What appears in the data must be reproduced exactly.

########

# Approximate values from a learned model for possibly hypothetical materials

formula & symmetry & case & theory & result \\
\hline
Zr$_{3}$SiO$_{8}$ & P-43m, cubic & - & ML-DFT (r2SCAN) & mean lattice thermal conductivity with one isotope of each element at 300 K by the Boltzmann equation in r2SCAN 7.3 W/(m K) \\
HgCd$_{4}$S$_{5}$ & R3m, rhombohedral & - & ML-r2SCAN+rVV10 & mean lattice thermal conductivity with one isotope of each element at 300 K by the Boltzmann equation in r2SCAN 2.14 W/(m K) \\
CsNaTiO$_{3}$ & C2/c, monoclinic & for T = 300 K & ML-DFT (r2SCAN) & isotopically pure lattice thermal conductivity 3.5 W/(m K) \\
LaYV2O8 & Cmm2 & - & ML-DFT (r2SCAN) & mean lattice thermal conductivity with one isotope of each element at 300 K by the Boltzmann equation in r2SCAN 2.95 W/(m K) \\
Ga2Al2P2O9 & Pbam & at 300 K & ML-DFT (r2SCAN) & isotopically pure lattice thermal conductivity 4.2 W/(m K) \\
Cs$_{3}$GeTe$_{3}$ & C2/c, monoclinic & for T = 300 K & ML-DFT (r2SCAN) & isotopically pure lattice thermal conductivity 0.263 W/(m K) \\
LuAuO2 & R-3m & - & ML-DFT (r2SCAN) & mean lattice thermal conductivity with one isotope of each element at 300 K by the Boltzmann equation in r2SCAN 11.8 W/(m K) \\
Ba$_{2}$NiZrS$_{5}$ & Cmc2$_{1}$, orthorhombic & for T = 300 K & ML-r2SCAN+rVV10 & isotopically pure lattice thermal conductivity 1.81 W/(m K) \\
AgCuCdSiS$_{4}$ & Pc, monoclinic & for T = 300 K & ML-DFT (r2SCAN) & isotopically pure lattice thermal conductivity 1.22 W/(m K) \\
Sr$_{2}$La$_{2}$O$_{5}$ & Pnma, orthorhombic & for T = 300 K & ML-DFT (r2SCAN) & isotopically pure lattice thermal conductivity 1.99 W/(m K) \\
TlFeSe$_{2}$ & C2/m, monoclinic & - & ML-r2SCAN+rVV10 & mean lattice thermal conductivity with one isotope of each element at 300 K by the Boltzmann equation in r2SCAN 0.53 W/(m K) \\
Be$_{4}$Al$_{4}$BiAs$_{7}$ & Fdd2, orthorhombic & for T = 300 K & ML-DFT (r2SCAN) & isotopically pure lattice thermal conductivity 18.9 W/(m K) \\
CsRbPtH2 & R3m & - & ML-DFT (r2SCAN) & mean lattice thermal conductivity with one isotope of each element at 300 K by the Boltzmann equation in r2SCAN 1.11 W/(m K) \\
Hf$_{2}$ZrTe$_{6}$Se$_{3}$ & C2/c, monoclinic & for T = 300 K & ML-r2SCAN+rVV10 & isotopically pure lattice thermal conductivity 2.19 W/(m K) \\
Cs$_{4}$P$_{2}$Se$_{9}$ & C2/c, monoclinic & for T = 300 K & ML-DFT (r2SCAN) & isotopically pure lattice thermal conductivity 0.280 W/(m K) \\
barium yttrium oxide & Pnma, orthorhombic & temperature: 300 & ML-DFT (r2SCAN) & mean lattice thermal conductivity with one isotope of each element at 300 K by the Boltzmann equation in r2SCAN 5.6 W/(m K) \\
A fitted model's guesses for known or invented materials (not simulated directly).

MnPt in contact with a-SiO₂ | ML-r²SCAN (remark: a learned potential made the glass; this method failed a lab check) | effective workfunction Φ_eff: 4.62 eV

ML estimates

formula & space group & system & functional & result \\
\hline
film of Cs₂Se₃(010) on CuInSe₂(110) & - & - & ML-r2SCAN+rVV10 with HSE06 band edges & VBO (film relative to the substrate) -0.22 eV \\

########

• **Solution to this problem**:
# Approximate values from a learned model for possibly hypothetical materials

formula & symmetry & case & theory & result \\
\hline
Zr$_{3}$SiO$_{8}$ & P-43m, cubic & - & ML-DFT (r2SCAN) & mean lattice thermal conductivity with one isotope of each element at 300 K by the Boltzmann equation in r2SCAN 7.3 W/(m K) \\
HgCd$_{4}$S$_{5}$ & R3m, rhombohedral & - & ML-r2SCAN+rVV10 & mean lattice thermal conductivity with one isotope of each element at 300 K by the Boltzmann equation in r2SCAN 2.14 W/(m K) \\
CsNaTiO$_{3}$ & C2/c, monoclinic & for T = 300 K & ML-DFT (r2SCAN) & isotopically pure lattice thermal conductivity 3.5 W/(m K) \\
LaYV2O8 & Cmm2 & - & ML-DFT (r2SCAN) & mean lattice thermal conductivity with one isotope of each element at 300 K by the Boltzmann equation in r2SCAN 2.95 W/(m K) \\
Ga2Al2P2O9 & Pbam & at 300 K & ML-DFT (r2SCAN) & isotopically pure lattice thermal conductivity 4.2 W/(m K) \\
Cs$_{3}$GeTe$_{3}$ & C2/c, monoclinic & for T = 300 K & ML-DFT (r2SCAN) & isotopically pure lattice thermal conductivity 0.263 W/(m K) \\
LuAuO2 & R-3m & - & ML-DFT (r2SCAN) & mean lattice thermal conductivity with one isotope of each element at 300 K by the Boltzmann equation in r2SCAN 11.8 W/(m K) \\
Ba$_{2}$NiZrS$_{5}$ & Cmc2$_{1}$, orthorhombic & for T = 300 K & ML-r2SCAN+rVV10 & isotopically pure lattice thermal conductivity 1.81 W/(m K) \\
AgCuCdSiS$_{4}$ & Pc, monoclinic & for T = 300 K & ML-DFT (r2SCAN) & isotopically pure lattice thermal conductivity 1.22 W/(m K) \\
Sr$_{2}$La$_{2}$O$_{5}$ & Pnma, orthorhombic & for T = 300 K & ML-DFT (r2SCAN) & isotopically pure lattice thermal conductivity 1.99 W/(m K) \\
TlFeSe$_{2}$ & C2/m, monoclinic & - & ML-r2SCAN+rVV10 & mean lattice thermal conductivity with one isotope of each element at 300 K by the Boltzmann equation in r2SCAN 0.53 W/(m K) \\
Be$_{4}$Al$_{4}$BiAs$_{7}$ & Fdd2, orthorhombic & for T = 300 K & ML-DFT (r2SCAN) & isotopically pure lattice thermal conductivity 18.9 W/(m K) \\
CsRbPtH2 & R3m & - & ML-DFT (r2SCAN) & mean lattice thermal conductivity with one isotope of each element at 300 K by the Boltzmann equation in r2SCAN 1.11 W/(m K) \\
Hf$_{2}$ZrTe$_{6}$Se$_{3}$ & C2/c, monoclinic & for T = 300 K & ML-r2SCAN+rVV10 & isotopically pure lattice thermal conductivity 2.19 W/(m K) \\
Cs$_{4}$P$_{2}$Se$_{9}$ & C2/c, monoclinic & for T = 300 K & ML-DFT (r2SCAN) & isotopically pure lattice thermal conductivity 0.280 W/(m K) \\
barium yttrium oxide & Pnma, orthorhombic & temperature: 300 & ML-DFT (r2SCAN) & mean lattice thermal conductivity with one isotope of each element at 300 K by the Boltzmann equation in r2SCAN 5.6 W/(m K) \\
A fitted model's guesses for known or invented materials (not simulated directly).

MnPt in contact with a-SiO₂ | ML-r²SCAN (remark: a learned potential made the glass; this method failed a lab check) | effective workfunction Φ_eff: 4.62 eV

ML estimates

formula & space group & system & functional & result \\
\hline
film of Cs₂Se₃(010) on CuInSe₂(110) & - & - & ML-r2SCAN+rVV10 with HSE06 band edges & VBO (film relative to the substrate) -0.22 eV \\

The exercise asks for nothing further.